Task — For the entries that follow, restate word for word the line containing "N -0.019 5.237 27.03", the line containing "O 0.802 2.852 28.147", and every line that lies between them.

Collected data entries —
○ ○ ○ ○ ○
Relaxed structures from a DFT study of a regular Si-Si bond near the interface of Si4O5N2 on Si(001)

They can include metastable forms and reference structures, such as a clean host or a free molecule. Learned potentials proposed many of the starting structures, and made any amorphous part.

A reaction's end (H8N22O54Si154), relaxed in r2SCAN:
238
Lattice="11.5491 0 0 0 11.5491 0 -0.5436 -0.5228 28.8671" pbc="T T T"
O 10.911 7.297 0.157
O 0.402 11.336 0.289
O 3.308 11.313 0.323
Si 9.3 3.847 0.54
Si 10.308 11.412 0.497
Si 2.216 3.551 0.628
O 5.127 6.035 0.593
Si 4.558 7.55 0.646
Si 4.952 11.259 0.623
Si 5.223 3.312 0.807
Si 9.467 7.451 0.998
Si 2.26 7.594 1.011
Si 1.849 11.345 1.115
H 7.538 3.184 1.722
H 7.28 3.904 1.739
Si 9.573 1.771 1.815
O 5.552 8.08 1.826
Si 1.784 5.521 2.002
Si 9.55 9.578 1.961
Si 5.503 1.466 2.128
Si 5.437 5.268 2.051
Si 1.843 1.827 2.216
Si 9.361 5.521 2.22
Si 5.537 9.667 2.29
Si 1.815 9.423 2.382
Si 7.596 1.649 3.309
Si 11.364 1.853 3.407
Si 7.38 5.621 3.438
Si 11.393 5.553 3.413
Si 7.617 9.636 3.399
Si 3.619 5.566 3.513
Si 11.335 9.452 3.515
Si 3.704 1.724 3.614
Si 3.688 9.564 3.739
Si 7.497 3.632 4.735
Si 7.496 7.609 4.729
Si 11.351 7.491 4.808
Si 11.366 11.444 4.785
Si 3.696 3.682 4.91
Si 11.377 3.7 4.852
Si 3.69 7.516 4.881
Si 7.587 11.437 4.861
Si 3.644 11.45 5.045
Si 9.412 7.527 6.146
Si 1.743 3.68 6.233
Si 5.643 3.667 6.214
Si 9.414 3.695 6.162
Si 1.727 7.532 6.19
Si 5.631 7.552 6.196
Si 5.649 11.414 6.236
Si 9.491 11.43 6.211
Si 1.671 11.433 6.253
Si 9.42 5.622 7.544
Si 1.707 9.474 7.538
Si 9.453 9.469 7.525
Si 1.722 1.78 7.612
Si 5.623 1.763 7.596
Si 9.455 1.79 7.575
Si 1.743 5.624 7.578
Si 5.645 5.619 7.556
Si 5.607 9.474 7.566
Si 3.677 1.752 8.924
Si 7.535 1.757 8.946
Si 3.695 5.629 8.918
Si 11.355 5.627 8.93
Si 3.641 9.491 8.881
Si 7.537 9.486 8.914
Si 11.362 9.481 8.916
Si 11.365 1.778 8.962
Si 7.532 5.626 8.951
Si -0.175 -0.162 10.317
Si 3.656 -0.169 10.288
Si 7.523 -0.162 10.323
Si -0.174 3.693 10.299
Si 3.683 3.675 10.264
Si 7.521 3.68 10.28
Si -0.17 7.581 10.279
Si 3.658 7.591 10.26
Si 7.531 7.579 10.284
Si 9.436 3.644 11.621
Si 1.771 3.657 11.641
Si 5.596 3.685 11.633
Si 9.463 7.605 11.632
Si 5.582 7.659 11.613
Si 1.762 -0.171 11.693
Si 5.563 -0.161 11.665
Si 9.455 -0.155 11.686
Si 1.748 7.556 11.663
Si 9.48 5.613 12.846
Si 5.536 5.695 12.852
Si 5.561 1.758 13.021
Si 1.755 5.585 12.97
Si 1.745 1.755 13.065
Si 9.442 1.76 13.06
Si 1.803 9.461 13.084
Si 5.614 9.523 13.114
Si 9.448 9.494 13.078
Si 7.515 5.776 14.046
Si -0.215 5.437 14.254
Si 3.694 5.673 14.315
Si -0.185 1.709 14.446
Si 7.479 1.725 14.386
Si 3.673 1.812 14.443
Si -0.153 9.42 14.402
Si 3.712 9.46 14.532
Si 7.555 9.625 14.518
Si 7.326 3.86 15.29
Si -0.127 7.364 15.531
Si 7.527 7.55 15.595
Si -0.185 -0.238 15.814
Si 3.734 -0.101 15.823
Si -0.266 3.613 15.841
Si 3.61 3.808 15.754
Si 3.731 7.474 15.879
Si 7.62 -0.014 16.061
Si 9.066 3.859 16.752
Si 5.621 4.446 16.805
Si 9.485 7.085 16.778
Si 1.681 6.882 16.935
Si 1.745 0.172 17.032
H 1.729 1.671 17.046
Si 5.777 6.799 16.952
Si 1.7 4.373 17.071
Si 5.58 -0.043 17.317
N 9.284 5.429 17.414
Si 9.68 -0.04 17.48
O 8.302 2.76 17.783
O 1.365 7.849 18.235
O 5.362 10.109 18.217
N 5.65 1.343 18.435
O 6.041 3.954 18.353
N 9.772 7.633 18.418
O 10.242 1.12 18.532
O 6.279 6.973 18.511
O 9.471 10.235 18.466
Si 6.901 2.599 18.612
O 1.979 3.709 18.556
Si 9.699 6.005 18.95
Si 1.842 -0.056 19.369
Si 9.383 8.935 19.426
O 11.131 5.439 19.459
N 3.558 -0.106 19.62
O 3.411 8.665 19.569
Si 4.426 9.937 19.559
Si 1.802 8.374 19.694
Si 4.539 1.318 19.797
Si 7.133 7.058 19.889
Si 10.864 1.324 20.037
N 1.043 1.486 19.958
Si 1.921 3.036 20.035
N 7.795 8.662 20.016
O 7.404 2.319 20.115
N 8.482 5.92 20.125
N 1.181 9.99 20.065
N 3.483 2.523 20.574
O 1.353 7.099 20.683
O 7.557 -0.303 20.804
Si 0.442 5.698 20.819
O 10.365 9.025 20.769
O 5.409 9.702 20.82
O 10.594 -0.005 20.908
O 10.144 2.505 20.893
H 6.14 6.829 20.939
O 1.323 4.292 20.978
Si 7.015 9.743 21.072
Si 7.048 1.182 21.239
Si -0.112 10.197 21.186
N 5.368 1.155 21.349
Si 9.01 5.645 21.733
N 10.745 5.869 22.028
H 2.899 0.523 22.09
Si 3.879 1.611 22.077
O 8.619 4.156 22.228
Si 9.252 2.673 22.263
O 7.999 1.648 22.46
O 8.097 6.697 22.559
O 7.324 9.277 22.606
O 0.523 10.387 22.677
Si 7.231 7.822 23.32
O 5.642 7.441 23.362
O 3.95 2.051 23.646
O 10.179 2.451 23.559
H 1.262 4.74 23.728
Si 10.96 6.169 23.715
O 10.798 7.754 24.064
Si 0.999 10.904 24.167
H 7.075 4.394 24.32
N 0.865 5.473 24.302
O 3.225 8.107 24.326
O 2.509 -0.06 24.363
O 9.65 5.54 24.458
O 0.054 0.571 24.646
Si 4.704 7.526 24.679
Si 3.58 1.041 24.91
Si 10.476 1.681 24.945
N 7.836 7.755 24.922
N 0.873 9.495 25.125
N 7.107 4.966 25.152
Si 8.386 6.091 25.314
Si 10.901 8.762 25.339
O 4.908 0.262 25.412
O 4.596 6.039 25.36
O 9.786 9.924 25.427
Si 2.196 8.517 25.535
O 9.196 0.929 25.595
N 5.375 8.626 25.819
O 10.964 2.806 25.985
Si 1.357 5.562 25.957
Si 7.057 8.836 26.035
N 7.269 10.557 26.022
O 3.03 1.955 26.126
Si 5.731 5.157 26.149
O 1.817 7.09 26.21
Si 8.896 11.023 26.24
O 2.486 4.48 26.382
Si 5.924 -0.082 26.648
O 2.957 9.398 26.644
O 10.877 7.92 26.714
N 5.1 3.68 26.764
N 8.87 6.155 26.941
Si 3.409 3.293 26.997
N 0.016 5.269 27.003
Si 4.447 9.11 27.168
O 6.469 1.299 27.292
Si -0.372 3.63 27.35
O 6.289 6.038 27.408
Si 10.46 6.516 27.421
O 7.452 8.383 27.552
O 9.227 11.019 27.832
Si 6.11 2.778 27.886
Si 7.624 6.796 27.943
N 5.098 10.541 27.88
O 0.774 2.829 28.15
O 4.361 7.893 28.21
O 7.524 3.442 28.312
O 9.976 3.63 28.4
H 1.201 7.326 28.523
N 3.217 2.984 28.715

A reaction's end (H8N22O54Si154), relaxed in r2SCAN:
238
Lattice="11.5491 0 0 0 11.5491 0 -0.5436 -0.5228 28.8671" pbc="T T T"
H 6.302 3.167 0.078
O 10.893 7.306 0.158
O 0.407 11.343 0.266
O 3.313 11.326 0.304
Si 10.311 11.425 0.497
Si 2.214 3.562 0.642
Si 9.103 3.819 0.575
O 5.216 6.026 0.611
Si 4.953 11.254 0.6
Si 4.587 7.524 0.653
Si 5.109 3.351 1.022
Si 9.457 7.437 1.017
Si 2.284 7.578 1.006
Si 1.85 11.348 1.096
H 7.705 3.635 1.292
Si 9.617 1.805 1.801
O 5.559 8.084 1.835
Si 9.555 9.583 1.949
Si 1.805 5.525 2.022
Si 5.546 1.432 2.136
Si 5.514 5.327 2.115
Si 1.857 1.823 2.215
Si 9.41 5.493 2.214
Si 5.549 9.675 2.286
Si 1.826 9.423 2.364
Si 7.649 1.714 3.255
Si 11.382 1.846 3.408
Si 7.457 5.631 3.45
Si 11.415 5.575 3.426
Si 7.633 9.663 3.396
Si 3.647 5.592 3.525
Si 11.345 9.456 3.505
Si 3.723 1.731 3.609
Si 3.694 9.58 3.728
Si 7.52 3.648 4.727
Si 7.516 7.629 4.726
Si 7.601 -0.055 4.827
Si 11.4 3.705 4.845
Si 11.375 7.506 4.815
Si 11.39 11.446 4.783
Si 3.721 3.694 4.908
Si 3.704 7.54 4.89
Si 3.661 -0.09 5.045
Si 9.43 7.545 6.146
Si 9.501 -0.104 6.193
Si 1.762 3.689 6.229
Si 5.667 3.676 6.21
Si 9.438 3.704 6.157
Si 1.744 7.552 6.2
Si 5.653 7.569 6.194
Si 5.675 11.431 6.223
Si 1.688 -0.108 6.255
Si 9.435 5.633 7.538
Si 1.728 9.488 7.548
Si 9.466 9.489 7.518
Si 1.74 1.79 7.611
Si 5.638 1.774 7.593
Si 9.472 1.798 7.569
Si 1.761 5.634 7.576
Si 5.661 5.631 7.55
Si 5.627 9.492 7.56
Si 3.693 1.761 8.923
Si 7.551 1.766 8.942
Si 3.712 5.639 8.917
Si 7.548 5.636 8.947
Si 11.369 5.637 8.925
Si 3.664 9.505 8.884
Si 7.553 9.499 8.912
Si 11.374 9.497 8.913
Si -0.169 1.788 8.959
Si 3.671 -0.157 10.29
Si 7.536 -0.15 10.323
Si -0.161 -0.15 10.318
Si -0.162 3.703 10.296
Si 3.696 3.685 10.264
Si 7.533 3.689 10.277
Si -0.159 7.593 10.274
Si 3.674 7.601 10.259
Si 7.544 7.589 10.28
Si 1.782 3.666 11.639
Si 5.609 3.692 11.633
Si 9.448 3.652 11.62
Si 9.475 7.614 11.63
Si 5.596 7.666 11.614
Si 1.775 -0.161 11.693
Si 5.577 -0.151 11.667
Si 9.467 -0.145 11.687
Si 1.76 7.566 11.659
Si 9.491 5.622 12.845
Si 5.546 5.702 12.853
Si 5.571 1.766 13.023
Si 1.765 5.594 12.967
Si 1.756 1.764 13.065
Si 9.452 1.769 13.061
Si 1.812 9.471 13.084
Si 5.624 9.531 13.115
Si 9.459 9.502 13.078
Si 7.526 5.78 14.046
Si -0.205 5.446 14.254
Si 3.701 5.68 14.315
Si -0.175 1.717 14.446
Si 7.488 1.731 14.387
Si 3.681 1.819 14.445
Si -0.144 9.428 14.405
Si 3.721 9.467 14.533
Si 7.565 9.632 14.518
Si 7.333 3.865 15.291
Si -0.119 7.371 15.533
Si 7.534 7.555 15.593
Si -0.18 -0.228 15.817
Si 3.738 -0.095 15.827
Si -0.259 3.62 15.841
Si 3.615 3.815 15.755
Si 3.736 7.481 15.88
Si 7.625 -0.008 16.065
Si 9.071 3.862 16.753
Si 5.627 4.45 16.806
Si 9.491 7.089 16.776
Si 5.782 6.803 16.947
Si 1.686 6.887 16.941
Si 1.75 0.173 17.04
H 1.736 1.672 17.062
Si 1.706 4.378 17.075
Si 5.583 -0.039 17.322
N 9.291 5.433 17.413
Si 9.683 -0.031 17.485
O 8.306 2.767 17.79
O 1.367 7.85 18.244
O 5.362 10.113 18.222
N 5.653 1.346 18.443
O 6.043 3.958 18.355
N 9.775 7.637 18.417
O 10.24 1.129 18.542
O 6.282 6.977 18.507
O 9.477 10.24 18.468
Si 6.904 2.604 18.617
O 1.981 3.709 18.56
Si 9.703 6.009 18.948
Si 1.841 -0.057 19.378
Si 9.384 8.938 19.423
O 11.133 5.442 19.462
N 3.559 -0.104 19.629
O 3.411 8.668 19.579
Si 4.426 9.939 19.564
Si 1.802 8.374 19.705
Si 4.541 1.32 19.803
Si 7.135 7.061 19.884
Si 10.863 1.326 20.047
N 1.041 1.485 19.967
Si 1.919 3.036 20.038
N 7.795 8.665 20.012
O 7.407 2.322 20.122
N 8.483 5.921 20.122
N 1.182 9.99 20.083
N 3.481 2.523 20.581
O 1.351 7.098 20.693
O 7.556 -0.3 20.808
Si 0.441 5.696 20.824
O 10.361 9.021 20.77
O 5.411 9.704 20.825
O 10.587 -0.008 20.907
O 10.152 2.501 20.921
H 6.141 6.831 20.932
O 1.321 4.291 20.983
Si 7.017 9.745 21.071
Si 7.049 1.185 21.245
Si -0.122 10.195 21.193
N 5.368 1.163 21.36
Si 9.006 5.638 21.728
N 10.741 5.855 22.033
H 2.906 0.51 22.096
Si 3.874 1.61 22.081
O 8.609 4.152 22.228
Si 9.25 2.673 22.285
O 7.998 1.645 22.47
O 8.085 6.687 22.553
O 7.329 9.273 22.604
O 0.484 10.386 22.695
O 5.626 7.453 23.341
Si 7.223 7.816 23.308
O 10.159 2.464 23.598
O 3.92 2.053 23.654
Si 10.95 6.136 23.724
H 1.212 4.661 23.757
O 10.801 7.723 24.074
Si 0.951 10.9 24.187
H 7.023 4.449 24.255
N 0.838 5.414 24.321
O 3.193 8.118 24.31
O 2.457 -0.051 24.365
O 9.629 5.518 24.455
Si 4.674 7.542 24.646
O 0.011 0.565 24.682
Si 3.549 1.024 24.901
N 7.821 7.731 24.912
Si 10.43 1.677 24.985
N 7.078 4.961 25.125
N 0.849 9.484 25.138
O 4.87 0.196 25.345
O 4.554 6.047 25.317
Si 8.373 6.074 25.313
Si 10.884 8.738 25.345
O 9.767 9.899 25.425
Si 2.164 8.491 25.534
O 9.137 0.902 25.581
N 5.355 8.61 25.807
Si 1.32 5.518 25.979
Si 7.042 8.799 26.027
N 7.254 10.513 25.991
O 10.88 2.773 26.069
Si 5.7 5.198 26.104
O 3.056 1.92 26.16
O 1.785 7.055 26.187
Si 8.875 10.994 26.238
O 2.48 4.462 26.412
Si 5.887 -0.155 26.571
N 5.084 3.688 26.698
O 10.859 7.897 26.718
O 2.933 9.348 26.658
N 8.847 6.138 26.94
Si 3.402 3.273 27.015
N -0.019 5.237 27.03
O 6.431 1.258 27.152
Si 4.431 9.077 27.164
Si -0.45 3.607 27.439
O 6.263 6.044 27.373
Si 10.437 6.496 27.43
Si 6.291 2.803 27.51
O 7.433 8.365 27.547
N 5.082 10.524 27.848
O 9.205 11.001 27.83
O 7.662 3.444 27.948
Si 7.606 6.779 27.95
O 0.802 2.852 28.147
O 4.38 7.869 28.214
O 9.963 3.596 28.546
H 1.223 7.293 28.516
N 3.263 2.991 28.745

A reaction's end (H8N22O54Si154), relaxed in r2SCAN:
238
Lattice="11.5491 0 0 0 11.5491 0 -0.5436 -0.5228 28.8671" pbc="T T T"
H 4.883 1.268 0.006
N 3.812 3.51 0.004
H 6.157 2.7 0.183
O 10.911 7.276 0.169
Si 4.705 11.371 0.15
O 0.264 11.464 0.28
Si 10.175 11.435 0.494
Si 9.306 3.814 0.618
Si 2.203 3.583 0.716
Si 4.64 7.665 0.656
O 5.29 6.174 0.751
Si 9.457 7.473 0.992
Si 2.32 7.632 1.016
Si 1.75 11.374 1.007
Si 5.062 3.209 1.218
O 5.588 8.521 1.64
Si 9.493 1.802 1.882
Si 1.791 5.582 2.03
Si 9.495 9.613 1.96
Si 5.497 5.311 2.147
Si 5.444 10.164 2.092
Si 1.852 1.821 2.244
Si 9.344 5.55 2.227
Si 1.768 9.487 2.329
Si 5.511 1.359 2.546
Si 7.515 9.816 3.308
Si 11.349 1.89 3.417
○ ○ ○ ○ ○
Reply to the task —
N -0.019 5.237 27.03
O 6.431 1.258 27.152
Si 4.431 9.077 27.164
Si -0.45 3.607 27.439
O 6.263 6.044 27.373
Si 10.437 6.496 27.43
Si 6.291 2.803 27.51
O 7.433 8.365 27.547
N 5.082 10.524 27.848
O 9.205 11.001 27.83
O 7.662 3.444 27.948
Si 7.606 6.779 27.95
O 0.802 2.852 28.147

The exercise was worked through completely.